Work to be completed: Copy, word for word, the lines of the entries below between the one with "Hf's site next" and the one with "a Ti dopant", inclusive, and leave out everything else.
<<<<
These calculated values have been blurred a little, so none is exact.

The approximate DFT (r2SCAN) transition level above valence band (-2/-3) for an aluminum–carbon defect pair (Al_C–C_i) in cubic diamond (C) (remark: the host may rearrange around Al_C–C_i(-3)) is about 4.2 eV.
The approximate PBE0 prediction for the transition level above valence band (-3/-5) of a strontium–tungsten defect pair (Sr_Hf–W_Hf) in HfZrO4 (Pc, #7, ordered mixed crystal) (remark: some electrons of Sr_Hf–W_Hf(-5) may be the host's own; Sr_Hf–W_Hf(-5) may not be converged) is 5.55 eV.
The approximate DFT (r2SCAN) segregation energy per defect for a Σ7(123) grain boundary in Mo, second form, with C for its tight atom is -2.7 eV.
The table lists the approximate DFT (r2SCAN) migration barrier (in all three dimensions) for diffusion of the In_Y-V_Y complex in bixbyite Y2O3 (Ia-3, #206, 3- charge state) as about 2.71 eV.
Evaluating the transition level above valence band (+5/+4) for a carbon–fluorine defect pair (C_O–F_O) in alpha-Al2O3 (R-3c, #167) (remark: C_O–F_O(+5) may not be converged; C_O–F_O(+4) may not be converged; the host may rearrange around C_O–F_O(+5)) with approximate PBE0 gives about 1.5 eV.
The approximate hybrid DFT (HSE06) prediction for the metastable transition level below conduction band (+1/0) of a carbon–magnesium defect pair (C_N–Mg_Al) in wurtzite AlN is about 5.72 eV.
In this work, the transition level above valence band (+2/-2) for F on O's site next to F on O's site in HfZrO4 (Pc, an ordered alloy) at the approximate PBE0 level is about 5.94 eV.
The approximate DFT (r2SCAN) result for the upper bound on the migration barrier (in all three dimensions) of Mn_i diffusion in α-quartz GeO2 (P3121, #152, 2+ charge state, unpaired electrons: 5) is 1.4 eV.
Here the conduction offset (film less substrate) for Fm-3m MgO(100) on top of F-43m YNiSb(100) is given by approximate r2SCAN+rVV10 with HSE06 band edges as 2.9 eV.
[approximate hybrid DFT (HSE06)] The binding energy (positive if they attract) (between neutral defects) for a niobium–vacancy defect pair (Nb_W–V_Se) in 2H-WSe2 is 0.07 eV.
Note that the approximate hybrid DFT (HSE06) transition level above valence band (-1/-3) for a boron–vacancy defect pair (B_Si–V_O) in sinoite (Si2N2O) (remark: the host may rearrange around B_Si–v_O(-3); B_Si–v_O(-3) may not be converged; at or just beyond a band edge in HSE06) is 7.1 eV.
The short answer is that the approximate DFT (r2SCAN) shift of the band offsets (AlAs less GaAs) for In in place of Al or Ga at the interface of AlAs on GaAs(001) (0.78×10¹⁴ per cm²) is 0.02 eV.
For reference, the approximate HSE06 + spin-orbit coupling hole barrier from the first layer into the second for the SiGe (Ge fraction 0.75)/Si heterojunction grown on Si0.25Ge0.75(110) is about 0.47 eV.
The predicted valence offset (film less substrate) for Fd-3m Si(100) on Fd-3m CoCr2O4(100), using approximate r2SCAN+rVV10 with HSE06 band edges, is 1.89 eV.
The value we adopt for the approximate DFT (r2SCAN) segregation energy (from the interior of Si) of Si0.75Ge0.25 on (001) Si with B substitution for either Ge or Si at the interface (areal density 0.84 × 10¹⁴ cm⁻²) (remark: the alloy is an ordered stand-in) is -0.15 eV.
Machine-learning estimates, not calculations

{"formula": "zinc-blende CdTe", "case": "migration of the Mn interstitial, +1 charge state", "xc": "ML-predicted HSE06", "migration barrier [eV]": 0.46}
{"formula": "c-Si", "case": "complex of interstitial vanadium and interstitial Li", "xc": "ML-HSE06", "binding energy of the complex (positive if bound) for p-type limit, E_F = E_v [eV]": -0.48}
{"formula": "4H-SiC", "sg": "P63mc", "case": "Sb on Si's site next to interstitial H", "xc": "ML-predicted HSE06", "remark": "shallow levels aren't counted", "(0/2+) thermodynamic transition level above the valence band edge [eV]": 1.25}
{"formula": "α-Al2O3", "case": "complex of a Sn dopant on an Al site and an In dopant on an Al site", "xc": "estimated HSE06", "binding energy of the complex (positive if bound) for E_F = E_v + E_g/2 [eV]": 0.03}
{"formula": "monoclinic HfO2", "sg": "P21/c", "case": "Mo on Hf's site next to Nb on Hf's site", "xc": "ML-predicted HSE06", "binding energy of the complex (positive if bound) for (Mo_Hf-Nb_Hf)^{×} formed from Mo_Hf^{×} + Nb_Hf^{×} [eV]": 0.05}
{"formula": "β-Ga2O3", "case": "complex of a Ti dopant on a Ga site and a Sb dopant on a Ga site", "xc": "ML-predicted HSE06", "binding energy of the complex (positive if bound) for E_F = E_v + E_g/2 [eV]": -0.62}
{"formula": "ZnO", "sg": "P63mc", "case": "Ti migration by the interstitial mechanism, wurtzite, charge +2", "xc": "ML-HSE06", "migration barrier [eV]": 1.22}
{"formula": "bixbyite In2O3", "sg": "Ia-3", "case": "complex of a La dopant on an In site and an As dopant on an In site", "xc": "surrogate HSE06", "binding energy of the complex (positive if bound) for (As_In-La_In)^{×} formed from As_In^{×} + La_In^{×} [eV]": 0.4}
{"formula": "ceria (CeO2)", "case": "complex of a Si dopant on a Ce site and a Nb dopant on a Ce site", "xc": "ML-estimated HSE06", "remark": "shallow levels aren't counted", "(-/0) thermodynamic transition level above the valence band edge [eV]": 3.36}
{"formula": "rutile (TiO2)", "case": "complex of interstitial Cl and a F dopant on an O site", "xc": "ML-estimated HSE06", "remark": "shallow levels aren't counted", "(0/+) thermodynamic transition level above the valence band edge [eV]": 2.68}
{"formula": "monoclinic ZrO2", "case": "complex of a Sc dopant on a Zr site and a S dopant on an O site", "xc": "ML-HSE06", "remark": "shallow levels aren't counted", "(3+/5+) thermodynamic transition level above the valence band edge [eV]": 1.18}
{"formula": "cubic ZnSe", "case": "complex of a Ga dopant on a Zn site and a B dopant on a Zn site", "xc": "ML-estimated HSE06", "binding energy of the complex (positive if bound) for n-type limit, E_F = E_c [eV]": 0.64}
>>>>
<<<<
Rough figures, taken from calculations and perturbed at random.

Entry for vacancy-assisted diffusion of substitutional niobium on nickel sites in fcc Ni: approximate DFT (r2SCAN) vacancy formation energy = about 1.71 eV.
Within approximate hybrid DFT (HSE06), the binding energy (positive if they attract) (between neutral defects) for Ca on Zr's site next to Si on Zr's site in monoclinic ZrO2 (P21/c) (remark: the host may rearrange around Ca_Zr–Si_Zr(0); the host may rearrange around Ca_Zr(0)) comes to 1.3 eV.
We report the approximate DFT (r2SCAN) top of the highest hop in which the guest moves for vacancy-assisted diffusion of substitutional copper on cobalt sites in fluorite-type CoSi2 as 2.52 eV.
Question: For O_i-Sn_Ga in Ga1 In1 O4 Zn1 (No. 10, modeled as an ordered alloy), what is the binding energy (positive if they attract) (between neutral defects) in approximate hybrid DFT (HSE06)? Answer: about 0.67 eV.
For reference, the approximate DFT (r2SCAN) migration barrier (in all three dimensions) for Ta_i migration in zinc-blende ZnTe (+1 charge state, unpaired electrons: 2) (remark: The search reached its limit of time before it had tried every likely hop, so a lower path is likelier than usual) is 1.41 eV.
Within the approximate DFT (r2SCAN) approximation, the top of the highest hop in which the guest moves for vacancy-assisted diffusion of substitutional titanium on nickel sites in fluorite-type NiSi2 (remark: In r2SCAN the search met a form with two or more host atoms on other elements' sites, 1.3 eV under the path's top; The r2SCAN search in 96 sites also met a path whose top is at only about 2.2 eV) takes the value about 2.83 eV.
>>>>
Exercise response:
{"formula": "monoclinic HfO2", "sg": "P21/c", "case": "Mo on Hf's site next to Nb on Hf's site", "xc": "ML-predicted HSE06", "binding energy of the complex (positive if bound) for (Mo_Hf-Nb_Hf)^{×} formed from Mo_Hf^{×} + Nb_Hf^{×} [eV]": 0.05}
{"formula": "β-Ga2O3", "case": "complex of a Ti dopant on a Ga site and a Sb dopant on a Ga site", "xc": "ML-predicted HSE06", "binding energy of the complex (positive if bound) for E_F = E_v + E_g/2 [eV]": -0.62}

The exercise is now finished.